■ ASSIGNED TASK
Every line below from the one containing "state +1): 2121.5 MHz" through the one containing "state +1): 3305.3 MHz" must be transcribed exactly. Omit all lines outside that stretch.

[Stored data]
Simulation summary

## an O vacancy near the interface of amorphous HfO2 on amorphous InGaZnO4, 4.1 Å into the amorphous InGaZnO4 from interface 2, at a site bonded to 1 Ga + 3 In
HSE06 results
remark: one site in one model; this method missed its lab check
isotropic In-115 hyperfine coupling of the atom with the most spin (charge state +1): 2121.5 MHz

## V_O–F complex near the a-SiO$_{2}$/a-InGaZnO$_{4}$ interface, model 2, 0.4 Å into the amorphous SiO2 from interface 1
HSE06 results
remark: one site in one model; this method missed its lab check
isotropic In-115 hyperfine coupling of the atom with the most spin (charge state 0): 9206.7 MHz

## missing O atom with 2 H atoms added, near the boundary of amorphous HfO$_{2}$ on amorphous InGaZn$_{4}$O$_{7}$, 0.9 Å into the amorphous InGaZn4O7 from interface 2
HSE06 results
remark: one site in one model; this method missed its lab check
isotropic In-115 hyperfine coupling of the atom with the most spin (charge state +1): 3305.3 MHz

==

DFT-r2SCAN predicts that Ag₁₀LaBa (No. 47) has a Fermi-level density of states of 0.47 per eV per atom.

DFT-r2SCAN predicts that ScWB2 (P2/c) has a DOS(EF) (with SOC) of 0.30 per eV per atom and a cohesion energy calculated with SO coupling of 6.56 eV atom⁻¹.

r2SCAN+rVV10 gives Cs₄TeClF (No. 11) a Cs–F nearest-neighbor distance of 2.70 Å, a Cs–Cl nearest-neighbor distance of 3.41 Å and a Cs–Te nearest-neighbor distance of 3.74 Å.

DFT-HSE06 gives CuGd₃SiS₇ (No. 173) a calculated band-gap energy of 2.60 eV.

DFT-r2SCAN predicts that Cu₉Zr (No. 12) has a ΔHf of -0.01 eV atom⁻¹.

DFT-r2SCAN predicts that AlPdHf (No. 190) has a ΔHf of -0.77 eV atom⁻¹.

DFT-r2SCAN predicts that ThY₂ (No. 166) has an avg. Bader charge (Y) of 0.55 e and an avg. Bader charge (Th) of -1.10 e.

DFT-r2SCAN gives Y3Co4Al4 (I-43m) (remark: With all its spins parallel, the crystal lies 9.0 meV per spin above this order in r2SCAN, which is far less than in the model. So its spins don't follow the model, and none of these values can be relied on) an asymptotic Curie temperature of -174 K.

■ RESULT OF THE TASK
isotropic In-115 hyperfine coupling of the atom with the most spin (charge state +1): 2121.5 MHz

## V_O–F complex near the a-SiO$_{2}$/a-InGaZnO$_{4}$ interface, model 2, 0.4 Å into the amorphous SiO2 from interface 1
HSE06 results
remark: one site in one model; this method missed its lab check
isotropic In-115 hyperfine coupling of the atom with the most spin (charge state 0): 9206.7 MHz

## missing O atom with 2 H atoms added, near the boundary of amorphous HfO$_{2}$ on amorphous InGaZn$_{4}$O$_{7}$, 0.9 Å into the amorphous InGaZn4O7 from interface 2
HSE06 results
remark: one site in one model; this method missed its lab check
isotropic In-115 hyperfine coupling of the atom with the most spin (charge state +1): 3305.3 MHz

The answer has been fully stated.